## [Exercise]
Go through the lines below and copy any that hold the string "holes".
═════ Dataset records ═════
# Approximate values from a learned model for materials that may not exist

[ML-DFT-r2SCAN] amorphous SiO2/HfO2 stack with an oxide layer whose cations are 50% lutetium and 50% lanthanum (remark: a learned potential made the glass; this method failed a lab check; the HfO2 is largely crystalline): change in threshold voltage = -0.449 V
[ML-PBEsol+U] Ca3AtO6 (No. 148) (remark: without LO-TO splitting): highest optical phonon frequency at Γ = 641 cm-1
[ML-r2SCAN+rVV10] Mg4CaGeS9 (No. 14): shear modulus μ = 30.6 GPa
[an ML model of a learned potential] amorphous As-Se-Sb (40 at.% Se and 3 at.% Sb, balance As): mass density = 4.40 g/cm^3
[ML-r2SCAN+rVV10] Mn3CaSe4 (No. 6): me* = 1.84 m_0
[ML-RPBE] YMg3Au2 (Fm-3c), (331) surface: ΔE_H (RPBE) = -0.50 eV
[ML-r2SCAN+rVV10 with HSE06 band edges] Pb(111) on cuprite-structured Cu2O(111): electron injection barrier = 0.90 eV
[ML-HSEsol] PaGaO4 (No. 13): predicted energy gap = 4.61 eV
[ML-r2SCAN+rVV10 with HSE06 band edges] 1L-arsenene/W(110) (remark: this method failed a lab check): electron injection barrier = 0.88 eV
[ML-r2SCAN with HSE06 band edges] AlN(10-10)–Ba interface (remark: this method failed a lab check): electron injection barrier = 2.51 eV
[ML-r2SCAN with HSE06 band edges] Ge(110)–ZrIr3 interface (remark: this method failed a lab check): electron injection barrier = 0.52 eV
[ML-r2SCAN+rVV10] amorphous Te-Se-Ti-Sb (22 at.% Se, 16 at.% Ti and 4 at.% Sb, balance Te) (remark: a learned potential made the glass): elastic modulus (E) = 22.8 GPa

Task: estimate the ML-r2SCAN and HSE06 result for Cr1 Nd3 O7 Zn1 (P6₃, hexagonal).
Answer: ε_inf 4.23

Task: estimate the ML-HSE06 result for CsPdRuF8 (P-1).
Answer: ε_inf 2.72

Task: estimate the ML-HSE06 result for zinc metatitanate (Ia3̄d, cubic).
Answer: ε_inf 4.33

Task: estimate the ML-r2SCAN result for O38 Si8 Sr21 (I2₁2₁2₁, orthorhombic).
Answer: ε_inf 3.06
CuZn(110)/PtTe2 monolayer by ML-r2SCAN+rVV10 => unrelaxed work of separation 1.0 J/m²
Mg(0001)/BiOI monolayer by ML-r2SCAN+rVV10 => unrelaxed work of separation 0.3 J/m²
monolayer SnO on Au(110) by ML-r2SCAN+rVV10 => unrelaxed work of separation 1.2 J/m²
Co(0001)/antimonene monolayer by ML-r2SCAN+rVV10 => unrelaxed work of separation 1.5 J/m²
Cu(110)/ZrSe2 monolayer by ML-r2SCAN+rVV10 => unrelaxed work of separation 1.1 J/m²
monolayer SnS on Ca2N by ML-r2SCAN+rVV10 => unrelaxed work of separation 2.3 J/m²
monolayer SnS2 on graphite by ML-r2SCAN+rVV10 => unrelaxed work of separation 0.3 J/m²
Ru(11-20)/HfS2 monolayer by ML-r2SCAN+rVV10 => unrelaxed work of separation 2.8 J/m²
ZrSiTe/BiOI monolayer by ML-r2SCAN+rVV10 => unrelaxed work of separation 0.2 J/m²
Bi(01-12)/h-BN monolayer by ML-r2SCAN+rVV10 => unrelaxed work of separation 0.3 J/m²
Os(0001)/PtSe2 monolayer by ML-r2SCAN+rVV10 => unrelaxed work of separation 1.8 J/m²
Cu(110)/PtS2 monolayer by ML-r2SCAN+rVV10 => unrelaxed work of separation 1.4 J/m²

Estimates, from a fitted model

For each compound: ML-estimated lattice constant a [Å]; ML-estimated volume per atom [Å³]; ML-estimated Debye temperature [K]; ML-estimated formation enthalpy [eV/atom]; ML-estimated shear modulus [gigapascals]
P6₃/mcm CuI₃ = 7.5 36 123 -0.17 7.0
Fd-3m Fe0.22Cu0.78Al2O4 = 8.4 9.5 691 -2.8 90
I4̄3d Ce₃Bi₄Ir₃ = 9.6 24 204 -0.74 43
P-62m SrCaAs2 = 8.1 28 270 -1.2 26
P4/nmm YbCu0.5K0.5As2 = 4.30 23 213 -0.9 25
I4/mmm NdSi₂Os₂ = 4.13 17.1 326 -0.70 90
I4/mmm Nd₂Fe₂O₃S₂ = 4.03 15.6 335 -2.3 49
P321 BrH4Al(PO4)2 = 9.0 12.2 383 -2.0 20
P3̄m1 CsTa₃Ti₂O₁₂ = 6.14 14.2 390 -3.1 65
I4̄2m Na₂CaGeO₄ = 6.4 13.8 420 -2.4 29
F4̄3m HgSe₀.₇Te₀.₃ = 6.28 30 145 -0.20 15
Fm3̄m Mo₀.₂₁Pd₀.₇₉ = 5.45 14.6 327 -0.09 78
P4/mbm La2AlCu2 = 7.7 23 216 -0.29 21
I4̄2d Cu₀.₆₆InMn₀.₃₄Te₂ = 6.31 30 180 -0.36 17
I4/mmm Ca₀.₆₉₄La₀.₃₀₆Fe₀.₃Pd₀.₇As₂ = 6.8 20 266 -0.8 38
I4̄2d LiYS₀.₀₅O₁.₉₅ = 6.8 12.9 524 -3.2 58
P6₃/mmc ScReMg = 5.16 19.2 291 -0.21 46
P4₂/mnm DyNi₄S₂ = 7.3 14.1 366 -0.8 59
F-43m ZrCu4Au = 7.1 13.9 309 -0.26 67
Fm3̄m MnNiGeRu = 6.13 12.8 318 -0.34 65
P6₃ Er₀.₆Tm₂.₄Mg₀.₅SiS₇ = 10.0 21 299 -1.9 35
I4/mmm CaCu₂P₂ = 3.92 15.8 355 -0.67 49
R3̄ RbFeF₆ = 7.6 15.0 205 -2.2 9
I4₁32 La₃GaCd₃ = 10.5 28 192 -0.44 23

| Compound | Space group | Theory | Lowest photon energy with direct absorption coefficient α_dir ≥ 1 μm⁻¹ [eV] |
|---|---|---|---|
| Ba2 N2 Te1 | C2/c, no. 15 | ML-r2SCAN+rVV10 shifted to the HSE06 gap | 1.43 |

## SrGa4Se7 [Pmn2_1, orthorhombic]
ML-r²SCAN results
bulk modulus B: 24.9 GPa

## La2Sn2O7 [Pna21], neutral Sn vacancy, Sn-rich
ML-r²SCAN results
E_form: 9.79 eV

## AgMg7Hg23BS32 [Cm, monoclinic]
ML-HSEsol results
estimated Eg: 0.95 eV

## K3Bi3US8 (11-26) [R-3m, rhombohedral]
ML-r2SCAN+rVV10 results
surface energy γ: 0.47 J m⁻²

## NaCdVO4 [Pnma, orthorhombic]
ML-r²SCAN results
static dielectric constant: 9.7

## Ti6Ni5Au2 (010) [C2/m, monoclinic]
ML-RPBE results
ΔE_Cl (RPBE): -2.18 eV

## TiGe2O6 [C2/c, monoclinic]
ML-r2SCAN+U and HSE06 results
static dielectric constant: 11.8

## Ni4Ge3As [Pm, monoclinic]
ML-r²SCAN results
estimated Eg: 0.00 eV

## La11Ir4In9 [Cmmm, orthorhombic]
ML-r²SCAN results
plasma energy: 2.41 eV

## Ba2Fe2CoO2Se2 (001) [I4/mmm, tetragonal], from the bulk band edges
ML-HSE results
VBM depth below vacuum: 4.03 eV

## CaSO4 (114) [I4_1/a, tetragonal]
ML-r²SCAN results
surface energy γ: 0.54 J m⁻²

## monolayer Sb2Te3 on Ru(10-11)
ML-r2SCAN+rVV10 results
work of separation without relaxation: 3.01 J m⁻²

## SrZn2In3 [R-3m, rhombohedral]
ML-r²SCAN results
plasma energy: 6.13 eV

## EuHoO3 [Pnma, orthorhombic]
ML-r²SCAN results
remark: 4f levels left out
estimated Eg: 0.45 eV

## W, neutral vacancy, W-rich growth conditions
ML-r²SCAN results
E_form: 3.76 eV

## Tl3BTe3 [P21/m], interstitial B
ML-DD-RSH-CAM results
remark: further charges may be stable
(0/-) acceptor level above the valence band: 0.67 eV

## YPtAu [I4mm], (110) surface
ML-r²SCAN results
r²SCAN adsorption energy of CO: -1.30 eV

## a-Mg24.2Al20.6O55.2
an ML model of a learned potential results
dens.: 2.90 g/cm3

## Ba0.5Pb0.5Hf0.75Ge0.25O3/LaScO3 heterostructure, pseudomorphic on LaScO3(001)
an ML model of a dielectric-dependent hybrid + spin-orbit coupling results
remark: this method failed a lab check
conduction band offset of the second layer with respect to the first layer: 1.45 eV

## Bi6GeSe10 [R-3m, rhombohedral], neutral Se monovacancy, Se-rich growth conditions
ML-r2SCAN+rVV10 results
E_form: 1.86 eV

## AgZn2AlS4 [I-42m], at 300 K
ML-r²SCAN results
κ_lat without phonon-isotope scattering: 4.4 W m-1 K-1

## CeY4Hf3O14 (101) [I-42m, tetragonal], from the bulk band edges
ML-r²SCAN results
VBM depth below vacuum: 6.43 eV

## HoRuB4 (221) [Cmmm, orthorhombic]
ML-r²SCAN results
electron work function: 4.12 eV

## InB7Sb8 [F-43m, cubic]
ML-r2SCAN+rVV10 results
E_form: 0.24 eV/atom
| Formula | Functional | Remark | Threshold shift [V] |
|---|---|---|---|
| amorphous SiO2/HfO2 with an oxide layer of 75% Ba and 25% Sr | ML-DFT-r2SCAN | a learned potential made the glass; this method failed a lab check; the HfO2 is largely crystalline | -1.325 |
| amorphous SiO2/HfO2 with an oxide layer of 75% Cs and 25% Ta | ML-DFT-r2SCAN | a learned potential made the glass; this method failed a lab check; the HfO2 is largely crystalline | -1.679 |
| a-SiO2/(Cs,Gd)O_x/a-HfO2 (Cs:Gd = 50:50 in the interlayer) | ML-DFT-r2SCAN | a learned potential made the glass; this method failed a lab check; the HfO2 is largely crystalline | -1.185 |
| amorphous SiO2/HfO2 with an oxide layer of 75% Be and 25% Mg | ML-DFT-r2SCAN | a learned potential made the glass; this method failed a lab check; the HfO2 is largely crystalline | -0.029 |
| a-SiO2/(Ho,P)O_x/a-HfO2 (Ho:P = 75:25 in the interlayer) | ML-DFT-r2SCAN | a learned potential made the glass; this method failed a lab check; the HfO2 is largely crystalline | -0.316 |
| amorphous SiO2/HfO2 with an oxide layer of 50% In and 50% Sn | ML-DFT-r2SCAN | a learned potential made the glass; this method failed a lab check; the HfO2 is largely crystalline | -0.083 |
| a-SiO2/(Pb,Th)O_x/a-HfO2 (Pb:Th = 75:25 in the interlayer) | ML-DFT-r2SCAN | a learned potential made the glass; this method failed a lab check; the HfO2 is largely crystalline | -0.741 |
| amorphous SiO2/HfO2 with an oxide layer of 75% Lu and 25% B | ML-DFT-r2SCAN | a learned potential made the glass; this method failed a lab check; the HfO2 is largely crystalline | -0.204 |
| (Pm,Sm)O_x-inserted amorphous SiO2/HfO2 at a cation dose of 3.6×10¹⁴ cm⁻² (50% Pm, 50% Sm) | ML-DFT-r2SCAN | a learned potential made the glass; this method failed a lab check; the HfO2 is largely crystalline | -0.530 |
| a-SiO2/(Ba,P)O_x/a-HfO2 (Ba:P = 75:25 in the interlayer) | ML-DFT-r2SCAN | a learned potential made the glass; this method failed a lab check; the HfO2 is largely crystalline | -1.179 |
| a-SiO2/(Ti,Ba)O_x/a-HfO2 (Ti:Ba = 75:25 in the interlayer) | ML-DFT-r2SCAN | a learned potential made the glass; this method failed a lab check; the HfO2 is largely crystalline | -0.495 |
| a-SiO2/(Yb,Ac)O_x/a-HfO2 (Yb:Ac = 75:25 in the interlayer) | ML-DFT-r2SCAN | a learned potential made the glass; this method failed a lab check; the HfO2 is largely crystalline | -0.378 |
| a-SiO2/(Ge,Ca)O_x/a-HfO2 (Ge:Ca = 75:25 in the interlayer) | ML-DFT-r2SCAN | a learned potential made the glass; this method failed a lab check; the HfO2 is largely crystalline | -0.295 |
| a-SiO2/(Pb,Ge)O_x/a-HfO2 (Pb:Ge = 75:25 in the interlayer) | ML-DFT-r2SCAN | a learned potential made the glass; this method failed a lab check; the HfO2 is largely crystalline | -0.790 |
| a-SiO2/(Sn,Ga)O_x/a-HfO2 (Sn:Ga = 50:50 in the interlayer) | ML-DFT-r2SCAN | a learned potential made the glass; this method failed a lab check; the HfO2 is largely crystalline | 0.045 |
| a-SiO2/(Tc,La)O_x/a-HfO2 (Tc:La = 75:25 in the interlayer) | ML-DFT-r2SCAN | a learned potential made the glass; this method failed a lab check; the HfO2 is largely crystalline | -0.355 |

Hf4Ni3Rh9Sc2 in P21/c by ML-DFT (r2SCAN) -> plasma energy ħω_p 3.0 eV
Ga4O8Sn in C2/m, vacancy-mediated Ga self-diffusion, ion charge: 2, path: the easiest by ML-r²SCAN on a learned potential's paths -> migration energy ΔEm 1.5 eV
SnO2(101) [P42/mnm]/4H SiC(0001)A heterojunction by ML-r²SCAN+rVV10 with HSE06 band edges -> barrier height for holes going from the film to the substrate -1.6 eV
amorphous SiO2/HfO2 with a mixed-oxide dipole layer (75% Ba, 25% Sr) by ML-DFT (r2SCAN) (remark: a learned potential made the glass; this method failed a lab check; the HfO2 is largely crystalline) -> shift in threshold voltage -1.33 V
a-B–Al–Zn–O (19 at.% B, 19 at.% Al, 2.4 at.% Zn and 59.5 at.% O) by ML-r²SCAN+rVV10 (remark: a learned potential made the glass) -> mass density (ρ) 2.7 g/cm^3
KNdS2 in R-3m, Mg-for-Nd substitution (MgNd) by ML-r²SCAN+rVV10 with HSE06 band edges (remark: further charges may be stable; 4f levels left out) -> (+1/0) charge transition level above the VBM 0.7 eV
Ca7In3N2 in Cmmm, (010) facet by ML-DFT (r2SCAN) -> surface energy γ 0.7 J/m^2
beryllium oxide in P63mc, vacancy-mediated Be self-diffusion, ion charge: 2, path: the easiest by ML-r²SCAN on a learned potential's paths -> migration energy ΔEm 1.5 eV
La2O5Sr2 in Cmce by ML-hybrid DFT (HSE06) -> formation energy from the elements -3.1 eV/atom
junction between CdS0.4375Se0.4375Te0.125 and Hg0.25Zn0.75S0.0625Se0.0625Te0.875 on InP(001) by ML-HSE06 + SOC (remark: this method failed a lab check) -> barrier height for holes going from the first layer to the second layer -0.9 eV
ScGe(001) [Cmcm]/Si2CN4(100) [Aea2] by ML-r²SCAN+rVV10 (remark: this method failed a lab check) -> work of separation 1.4 J/m^2
Pd2Ge on c-BN(001) by ML-DFT (r2SCAN) -> γ_int 5.1 J/m^2
ErAu contact to InAs(110) by ML-DFT (r2SCAN) -> γ_int -0.4 J/m^2
NbRh2Sc in P4/mmm by ML-DFT (r2SCAN) -> formation energy from the elements -0.7 eV/atom
AuGaN2Ti3Zn2 in P-3m1, (0001) facet by ML-RPBE -> RPBE adsorption energy of H 0.1 eV
AgCdGeLiS4 in I-4, (121) facet by ML-r²SCAN+rVV10 -> valence band maximum below the vacuum level 6.0 eV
ML-r2SCAN meta-GGA predicts that V(Rh)⁰ in La-Th-Rh compound LaThRh₆ (P4/mmm) (Rh-rich chemical potentials) has a defect formation energy of 0.88 eV. ML-r2SCAN meta-GGA predicts that V(Au)⁰ in LaAuGe₃ (lanthanum gold germanide) (I4mm) (Au-rich chemical potentials) has a defect formation energy of 0.78 eV. ML-r2SCAN meta-GGA predicts that V(N)⁰ in TaNi₂N₃ (tantalum nickel nitride) (Cm) (N-rich chemical potentials) has a defect formation energy of 1.05 eV. ML-r2SCAN meta-GGA predicts that V(Au)⁰ in Cu-Au-Ga compound CuAu₂Ga₂ (Cmc2₁) (Au-rich chemical potentials) has a defect formation energy of 0.57 eV.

Task: estimate the ML-r²SCAN result for trigonal Li<sub>4</sub>Ta<sub>3</sub>TeO<sub>12</sub> (#143).
Answer: estimated band gap 0.00 eV

Q: What does ML-r²SCAN give for cubic Hf<sub>6</sub>Th<sub>2</sub>Cu<sub>2</sub>Rh<sub>6</sub>C<sub>3</sub> (#221)?
A: The plasma frequency is 3.32 eV.

Task: estimate the ML-r²SCAN result for tetragonal Y<sub>2</sub>TiAlN (#123).
Answer: shear modulus 75 GPa

Q: What does ML-r2SCAN with HSE06 band edges give for Li on Mg's site in Cu2MgSiSe2S2 (Fmm2) (remark: further charges may be stable)?
A: The transition level above valence band (0/-1) is 0.13 eV.

Q: What does ML-r²SCAN give for the TaN–Ge (100) interface?
A: The interface energy is -0.15 J/m².

Task: estimate the ML-r2SCAN+rVV10 with HSE06 band edges result for the orthorhombic CaZrO<sub>3</sub> (001)/tetragonal SnO<sub>2</sub> (110) heterointerface, lattice match 2.
Answer: valence offset (film less substrate) -0.16 eV

Q: What does ML-PBEsol give for the (221) surface of Ta3C5Mo4 (C2/m)?
A: The surface energy is 2.02 J/m².

Q: What does ML-r²SCAN give for orthorhombic Mg<sub>13</sub>Pa<sub>2</sub>CuIr<sub>4</sub> (#71)?
A: The estimated band gap is 0.00 eV.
═════
## [Task solution]
SnO2(101) [P42/mnm]/4H SiC(0001)A heterojunction by ML-r²SCAN+rVV10 with HSE06 band edges -> barrier height for holes going from the film to the substrate -1.6 eV
junction between CdS0.4375Se0.4375Te0.125 and Hg0.25Zn0.75S0.0625Se0.0625Te0.875 on InP(001) by ML-HSE06 + SOC (remark: this method failed a lab check) -> barrier height for holes going from the first layer to the second layer -0.9 eV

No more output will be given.